_The problem_
From the records below, please repeat exactly the line that has "Nb15SnGe2P3(100) surface (P4/mmm)", the line that has "EuAl2 (Fd-3m), (110)", and every line between them, and nothing else.

Stored data entries:
- - - - -

# Neural-network predictions for known or invented materials

Pd5Au5Cu2 (space group C2/m)
functional: ML-r²SCAN
reflectance at 450 nm: 53 %

RaSr2SiO (space group P4/mmm)
functional: ML-r2SCAN+rVV10
reflectance at 450 nm: 36 %

TaTb2Co (space group P4mm)
functional: ML-r²SCAN
reflectance at 450 nm: 52 %

Nb2Rh2InSi3 (space group Cm)
functional: ML-r²SCAN
reflectance at 450 nm: 50 %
* FeB₄ on a ZnO(0001̄) substrate: ML-r²SCAN with HSE06 band edges (remark: this method failed a lab check) electron barrier height -0.27 eV
* crystalline Mo₃VC₄/a-HfSiO₄: ML-DFT (r2SCAN) (remark: a learned potential made the glass; this method failed a lab check) eWF 4.64 eV
* trivanadium tetrasulfide (P1̄): ML-r²SCAN+rVV10 (remark: without LO-TO splitting) maximum zone-center phonon frequency (no LO-TO splitting) 381 cm⁻¹
* AsTiPd (P4/nmm), (102) face: ML-r²SCAN+rVV10 work function φ 4.40 eV
* Hf5P4 (R-3m): ML-DFT (r2SCAN) formation energy per atom -1.22 eV per atom
* Pb(001) on a KCl(001) substrate: ML-r²SCAN+rVV10 with HSE06 band edges electron barrier height 2.97 eV
* calcium thiogallate (Fddd), substitutional nitrogen impurity at the sulfur site (N(S)): ML-r²SCAN with HSE06 band edges (remark: further charges may be stable) charge-state transition level (-1/0) referenced to the VBM 0.97 eV
* BaZn(BSe₃)H (P6̄): ML-r²SCAN+rVV10 modulus of elasticity in shear 17.1 GPa
* orthorhombic dicalcium germanide, substitutional zinc impurity at the germanium site (Zn(Ge)): ML-hybrid DFT (HSE06) (remark: further charges may be stable) charge-state transition level (0/+1) referenced to the VBM 0.16 eV
* CaZr2O3(O2) (Pmmn): ML-r²SCAN+U (remark: without LO-TO splitting) maximum zone-center phonon frequency (no LO-TO splitting) 780 cm⁻¹
* ordered AlAs₀.₅P₀.₅ (I4̄2d): ML-r²SCAN+rVV10 directionally averaged lattice thermal conductivity κ_l at 300 K for a monoisotopic composition (Peierls–Boltzmann equation, r2SCAN) 52 W/(m·K)
* barium tellurate (Pmm2), neutral vacancy on the oxygen sublattice (V(O)), oxygen-rich environment: ML-r²SCAN+rVV10 formation enthalpy 1.73 eV
* cubic ZrO₂(110)/WC-type MoP(0001) interface: ML-r²SCAN+rVV10 (remark: this method failed a lab check) work per unit area to separate the interface into two free surfaces 2.48 J/m2
* TmBi₂O₄Cl (P4/mmm), (001) face, from the bulk band edges: ML-DFT (r2SCAN) (remark: 4f levels left out) ionization energy 7.00 eV
* VPtGeSe6 (P-31c): ML-r²SCAN+U plasma frequency 1.32 eV
* Nb₆InNi₂Au (P1): ML-DFT (r2SCAN) modulus of elasticity in shear 61 GPa
* Mg(101̄0)/1L h-BN contact: ML-r²SCAN+rVV10 with HSE06 band edges (remark: this method failed a lab check) electron barrier height 2.19 eV
* La2Cu2O2TeS (P4mm), substitutional terbium impurity at the copper site: ML-hybrid DFT (HSE06) (remark: further charges may be stable; 4f levels left out) charge-state transition level (-1/0) referenced to the VBM 1.91 eV
* Y₄Cr₇CN₂ (Pm): ML-DFT (r2SCAN) modulus of elasticity in shear 63 GPa
* Cs₂NaPbBr₅ (Cmc2₁): ML-r²SCAN+rVV10 hole effective mass 1.73 m₀
* Ir₃V/a-Al₂O₃: ML-DFT (r2SCAN) (remark: a learned potential made the glass) W_sep (unrelaxed) 1.84 J/m2
* DyPS₄ (I4₁/acd), substitutional nitrogen impurity at the sulfur site (N(S)), in the growth regime where the defect forms most readily: ML-r²SCAN with HSE06 band edges (remark: further charges may be stable) formation energy with the Fermi level at midgap 1.43 eV
* Ba2CrO5 (C2/m): ML-GW (G0W0@r²SCAN) estimated bandgap 2.97 eV
* Mg3In2S6 (P3m1): ML-hybrid DFT (HSE06) high-frequency relative permittivity 4.72
* Hg solute in Al at 550 K: ML-DFT (r2SCAN) Gibbs energy of GB segregation -0.44 eV
* crystalline Zr3TaN4 on amorphous ZrO2: ML-DFT (r2SCAN) (remark: a learned potential made the glass) W_sep (unrelaxed) 1.98 J/m2
* MnTm2O4 (Pnma): ML-DFT (r2SCAN) effective mass of electrons 0.64 m₀
* MnCoS₄ bilayer: ML-r²SCAN+rVV10 (remark: this method failed a lab check) energy per unit area required to separate the layers 0.461 J/m2
* BaRhPdBi₂ (P2₁/m), (012) face: ML-r²SCAN+rVV10 surface energy γ 0.90 J/m2
* amorphous P42S9Se49: ML-r²SCAN+rVV10 (remark: a learned potential made the glass) ΔE_f -0.01 eV per atom
* RbSnGeAs₂ (R3m): ML-hybrid DFT (HSE06) estimated bandgap 0.00 eV
* Na2GaBS4 (I-4): ML-DFT (r2SCAN) (remark: without LO-TO splitting) maximum zone-center phonon frequency (no LO-TO splitting) 623 cm⁻¹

crystal & space group & case & method & remark & result \\
\hline
GaFe(10$\bar{1}$1) surface & P6/mmm & - & ML-r²SCAN & - & surface formation energy 1.69 J/m2 \\
MgCdGa$_5$As$_9$Pb$_2$ & P6$_3$mc & - & ML-r²SCAN & - & formation energy per atom -0.28 eV/atom \\
Rb4Cu2RuPbO7 & I41/amd & (001) surface, from the bulk band edges & ML-r²SCAN & - & valence band maximum below the vacuum level 2.33 eV \\
ZrS$_2$(0001) (P$\bar{3}$m1)/Mg$_3$Nb$_6$O$_{11}$(0001) (P$\bar{3}$m1) & - & - & ML-r2SCAN+rVV10 & this method failed a lab check & work per unit area to separate the interface into two free surfaces 1.20 J/m2 \\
{"formula": "Ac2HfS5", "sg": "Pnma", "case": "S vacancy, in the growth that favours it most", "xc": "ML-r2SCAN with HSE06 band edges", "remark": "further charges may be stable", "defect formation energy E^f for a mid-gap Fermi level [eV]": -0.19}
{"formula": "PbHg2F6", "sg": "P321, no. 150", "case": "(10-11) surface", "xc": "ML-r2SCAN", "surface energy [J/m²]": 0.30}
{"formula": "InAs0.3125P0.6875/GaAs0.5625P0.25Sb0.1875 on InP(110)", "xc": "ML-HSE06 + SOC", "remark": "this method failed a lab check", "CBM of the second layer relative to the first layer [eV]": -0.02}
{"formula": "VPt3", "sg": "Pm-3m, no. 221", "xc": "ML-PBEsol", "intrinsic resistivity at 300 K [micro-ohm cm]": 17.5}
{"formula": "Ti2NbPb", "sg": "P4/mmm, no. 123", "case": "(001) surface", "xc": "ML-r2SCAN+rVV10", "surface energy [J/m²]": 1.57}
{"formula": "Ca3Mg/a-HfO2 interface", "xc": "ML-r2SCAN", "remark": "a learned potential made the glass; this method failed a lab check", "effective work function [eV]": 3.23}
{"formula": "lutetium orthophosphate", "sg": "I4_1/amd, no. 141", "xc": "ML-r2SCAN", "predicted E_g [eV]": 6.88}
{"formula": "PbI2 monolayer/CoSi2(110) interface", "xc": "ML-r2SCAN+rVV10", "work of adhesion W_adh for rigid separation [J/m²]": 0.24}
{"formula": "Na2CdOF2", "sg": "I4/mmm", "case": "(001) surface", "xc": "ML-r2SCAN+rVV10", "ionization energy [eV]": 3.82}
{"formula": "CoCuBe2", "sg": "P4/mmm", "case": "(310) surface", "xc": "ML-r2SCAN", "surface energy [J/m²]": 2.61}
{"formula": "Pt9Pd3B5", "sg": "P-62m, no. 189", "case": "(11-21) surface", "xc": "ML-r2SCAN", "surface energy [J/m²]": 1.59}
{"formula": "a-SiCaMgON (19.7 at.% Si, 18 at.% Ca, 6.1 at.% Mg, 41.6 at.% O and 14.6 at.% N)", "xc": "ML-r2SCAN+rVV10", "remark": "a learned potential made the glass", "E-modulus [GPa]": 99}
{"formula": "YAs3O9", "sg": "P21/m", "case": "(001) surface, from the bulk band edges", "xc": "ML-r2SCAN", "ionization energy [eV]": 7.52}
{"formula": "CoAlCrBSe6", "sg": "P-3, no. 147", "xc": "ML-r2SCAN+rVV10", "remark": "without LO-TO splitting", "highest-frequency Γ mode without LO–TO splitting [1/cm]": 642}
{"formula": "CaPdGa2", "sg": "Cmcm", "case": "(110) surface", "xc": "ML-r2SCAN+rVV10", "WF [eV]": 3.12}
{"formula": "amorphous Si57Ni40P3 oxide", "xc": "ML-r2SCAN+rVV10", "remark": "a learned potential made the glass", "density [g/cm³]": 3.02}
{"formula": "ZnAl2GeP4", "sg": "I-42m", "case": "(102) surface", "xc": "ML-r2SCAN", "ionization energy [eV]": 5.69}
{"formula": "In0.375Ga0.625As0.75P0.25/GaAs heterostructure, pseudomorphic on GaAs(001)", "xc": "ML-HSE06 + SOC", "remark": "this method failed a lab check", "CBM of the second layer relative to the first layer [eV]": 0.19}
{"formula": "La4In6Ag6Au", "sg": "Im-3m, no. 229", "xc": "ML-r2SCAN", "heat of formation [eV atom⁻¹]": -0.47}
{"formula": "ScGeNbO6", "sg": "Pnc2", "case": "(100) surface", "xc": "ML-r2SCAN", "ionization energy [eV]": 7.72}
{"formula": "aluminium oxide", "sg": "C2/m, no. 12", "case": "S replacing O (S_{O})", "xc": "ML-r2SCAN with HSE06 band edges", "remark": "further charges may be stable", "acceptor ionization energy (0/-) [eV]": 6.48}
{"formula": "hexagonal Si3N4(11-20) on top of tetragonal AlInP2(100) [zincblende (110)]", "xc": "ML-r2SCAN+rVV10 with HSE06 band edges", "VBM of the film relative to the substrate [eV]": -1.40}
{"formula": "amorphous tin tungsten silicon oxide (W/(Sn+W+Si) = 0.13, Si/(Sn+W+Si) = 0.12)", "xc": "ML-r2SCAN", "remark": "a learned potential made the glass", "static relative permittivity": 13.0}
{"formula": "film of Be(0001) on BeO(11−20) (wurtzite type)", "xc": "ML-r2SCAN+rVV10", "remark": "this method failed a lab check", "work of interfacial separation per unit area [J/m²]": 0.47}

Within ML-r2SCAN+rVV10, NaRbSe (P4/nmm, no. 129) is found to have a Poisson ratio (ν) of 0.270. Au₅Ca₄Pt₃ (Cm, no. 8) was studied in ML-r²SCAN, where its Poisson ratio (ν) equals 0.352. Within ML-r²SCAN, CaCdTl (P6₃/mmc, no. 194) is found to have a Poisson ratio (ν) of 0.262. Within ML-r²SCAN, Cr₇N₄Sr (P2/m, no. 10) is found to have a Poisson ratio (ν) of 0.198. Within ML-r²SCAN, Ca₆La₅Pd₄Ti₂ (P1, no. 1) is found to have a Poisson ratio (ν) of 0.316. Within ML-r²SCAN, Ba₆CuMg₅ (Cmmm, no. 65) is found to have a Poisson ratio (ν) of 0.246. Cr₄CuHgS₈ (F-43m, no. 216) was studied in ML-r²SCAN, where its Poisson ratio (ν) equals 0.345. AcCuGaInSe₄ (I-42d, no. 122) was studied in ML-r²SCAN, where its Poisson ratio (ν) equals 0.319. MnNiSc₄ (P4/mmm, no. 123) was studied in ML-r²SCAN, where its Poisson ratio (ν) equals 0.269. KSe₃W₃ (P6₃/m, no. 176) was studied in ML-r²SCAN, where its Poisson ratio (ν) equals 0.267. AlCdTe₃ (P-1, no. 2) was studied in ML-r2SCAN+U, where its Poisson ratio (ν) equals 0.285. CdO₆Pt₂Zn (Cmmm, no. 65) was studied in ML-r2SCAN+U, where its Poisson ratio (ν) equals 0.366. Within ML-r²SCAN, Cd4OBr6 (P42/nmc) is found to have a Poisson ratio (ν) of 0.324. Within ML-r²SCAN, BiCa₅Ti₂ (I4/mcm, no. 140) is found to have a Poisson ratio (ν) of 0.244. Ca2AgAl7 (P-4m2) was studied in ML-r²SCAN, where its Poisson ratio (ν) equals 0.256. Within ML-r2SCAN+rVV10, CuPaTe₄Tl (P2₁/m, no. 11) is found to have a Poisson ratio (ν) of 0.270.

WGa2 (I41/amd), (101) surface | ML-r²SCAN | half the trace of the surface stress tensor (tensile positive): 2.57 N/m
ordered CsMg1.2Hg0.8Cl5(101) surface (Pc) | ML-r²SCAN+rVV10 | half the trace of the surface stress tensor (tensile positive): 0.06 N/m
Nb15SnGe2P3(100) surface (P4/mmm) | ML-r²SCAN | half the trace of the surface stress tensor (tensile positive): 2.30 N/m
Sc3SiC(110) surface (Cmcm) | ML-r²SCAN | half the trace of the surface stress tensor (tensile positive): 0.94 N/m
CuMo6S8(11-20) surface (R-3) | ML-r²SCAN | half the trace of the surface stress tensor (tensile positive): 0.11 N/m
Ni2Cu (P63/mmc), (11-20) surface | ML-r²SCAN | half the trace of the surface stress tensor (tensile positive): 2.02 N/m
Ca2PdAs2 (C2/m), (100) surface | ML-r²SCAN+rVV10 | half the trace of the surface stress tensor (tensile positive): 0.56 N/m
Y6As5S(20-3) surface (C2/m) | ML-r²SCAN | half the trace of the surface stress tensor (tensile positive): 1.20 N/m
MoNi3 (P63/mmc), (10-11) surface | ML-r²SCAN | half the trace of the surface stress tensor (tensile positive): 2.52 N/m
MgBe3Ge2N4(110) surface (P4_2/mbc) | ML-r²SCAN | half the trace of the surface stress tensor (tensile positive): 1.10 N/m
Ba2AcNbO6 (C2/m), (100) surface | ML-r²SCAN | half the trace of the surface stress tensor (tensile positive): 0.39 N/m
Sc4NiIn12 (Im-3m), (100) surface | ML-r²SCAN | half the trace of the surface stress tensor (tensile positive): 1.54 N/m
Sc3Se5Cl7 (P21/m), (10-1) surface | ML-r²SCAN+rVV10 | half the trace of the surface stress tensor (tensile positive): 0.10 N/m
RbPdNp2S4(010) surface (Cmcm) | ML-r²SCAN | half the trace of the surface stress tensor (tensile positive): 0.12 N/m
Zr10Fe6O(101) surface (I-4) | ML-r²SCAN | half the trace of the surface stress tensor (tensile positive): 1.53 N/m
Si2P(110) surface (Fm-3m) | ML-r²SCAN | half the trace of the surface stress tensor (tensile positive): 0.82 N/m
In4HfN5(011) surface (Immm) | ML-r²SCAN | half the trace of the surface stress tensor (tensile positive): 1.10 N/m
SbSe2(0001) surface (P-3m1) | ML-r²SCAN+rVV10 | half the trace of the surface stress tensor (tensile positive): 0.13 N/m
Cu2PdCOCl5(101) surface (Pnma) | ML-r²SCAN+rVV10 | half the trace of the surface stress tensor (tensile positive): -0.05 N/m
EuAl2 (Fd-3m), (110) surface | ML-r²SCAN | half the trace of the surface stress tensor (tensile positive): 0.51 N/m
FeS(11-22) surface (P6_3/mmc) | ML-r²SCAN | half the trace of the surface stress tensor (tensile positive): 0.75 N/m
TlPbBi(170) surface (Cmc2_1) | ML-r²SCAN | half the trace of the surface stress tensor (tensile positive): 0.26 N/m
LaPt3Si(111) surface (Pm-3m) | ML-r²SCAN | half the trace of the surface stress tensor (tensile positive): 1.85 N/m
SiNi8 (I4/mmm), (110) surface | ML-r²SCAN | half the trace of the surface stress tensor (tensile positive): 2.20 N/m
Mg8Rh2Au(11-1) surface (C2/m) | ML-r²SCAN | half the trace of the surface stress tensor (tensile positive): 0.97 N/m
C4H12RaO10(001) surface (P-1) | ML-r²SCAN+rVV10 | half the trace of the surface stress tensor (tensile positive): 0.20 N/m
Rb2AcPuO6(010) surface (Fmm2) | ML-r²SCAN | half the trace of the surface stress tensor (tensile positive): 0.31 N/m
GaBiSe3(100) surface (Pnma) | ML-r²SCAN+rVV10 | half the trace of the surface stress tensor (tensile positive): 0.22 N/m
NiAsO3(10-1) surface (P-1) | ML-r²SCAN | half the trace of the surface stress tensor (tensile positive): 0.85 N/m
Mg10Mn3O16 (C2/m), (010) surface | ML-r²SCAN | half the trace of the surface stress tensor (tensile positive): 0.70 N/m
PtAu2CrO6(011) surface (P2_1/c) | ML-r²SCAN | half the trace of the surface stress tensor (tensile positive): 0.63 N/m
KAuSeS3 (P21/m), (001) surface | ML-r²SCAN | half the trace of the surface stress tensor (tensile positive): 0.03 N/m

- - - - -

_Task output_
Nb15SnGe2P3(100) surface (P4/mmm) | ML-r²SCAN | half the trace of the surface stress tensor (tensile positive): 2.30 N/m
Sc3SiC(110) surface (Cmcm) | ML-r²SCAN | half the trace of the surface stress tensor (tensile positive): 0.94 N/m
CuMo6S8(11-20) surface (R-3) | ML-r²SCAN | half the trace of the surface stress tensor (tensile positive): 0.11 N/m
Ni2Cu (P63/mmc), (11-20) surface | ML-r²SCAN | half the trace of the surface stress tensor (tensile positive): 2.02 N/m
Ca2PdAs2 (C2/m), (100) surface | ML-r²SCAN+rVV10 | half the trace of the surface stress tensor (tensile positive): 0.56 N/m
Y6As5S(20-3) surface (C2/m) | ML-r²SCAN | half the trace of the surface stress tensor (tensile positive): 1.20 N/m
MoNi3 (P63/mmc), (10-11) surface | ML-r²SCAN | half the trace of the surface stress tensor (tensile positive): 2.52 N/m
MgBe3Ge2N4(110) surface (P4_2/mbc) | ML-r²SCAN | half the trace of the surface stress tensor (tensile positive): 1.10 N/m
Ba2AcNbO6 (C2/m), (100) surface | ML-r²SCAN | half the trace of the surface stress tensor (tensile positive): 0.39 N/m
Sc4NiIn12 (Im-3m), (100) surface | ML-r²SCAN | half the trace of the surface stress tensor (tensile positive): 1.54 N/m
Sc3Se5Cl7 (P21/m), (10-1) surface | ML-r²SCAN+rVV10 | half the trace of the surface stress tensor (tensile positive): 0.10 N/m
RbPdNp2S4(010) surface (Cmcm) | ML-r²SCAN | half the trace of the surface stress tensor (tensile positive): 0.12 N/m
Zr10Fe6O(101) surface (I-4) | ML-r²SCAN | half the trace of the surface stress tensor (tensile positive): 1.53 N/m
Si2P(110) surface (Fm-3m) | ML-r²SCAN | half the trace of the surface stress tensor (tensile positive): 0.82 N/m
In4HfN5(011) surface (Immm) | ML-r²SCAN | half the trace of the surface stress tensor (tensile positive): 1.10 N/m
SbSe2(0001) surface (P-3m1) | ML-r²SCAN+rVV10 | half the trace of the surface stress tensor (tensile positive): 0.13 N/m
Cu2PdCOCl5(101) surface (Pnma) | ML-r²SCAN+rVV10 | half the trace of the surface stress tensor (tensile positive): -0.05 N/m
EuAl2 (Fd-3m), (110) surface | ML-r²SCAN | half the trace of the surface stress tensor (tensile positive): 0.51 N/m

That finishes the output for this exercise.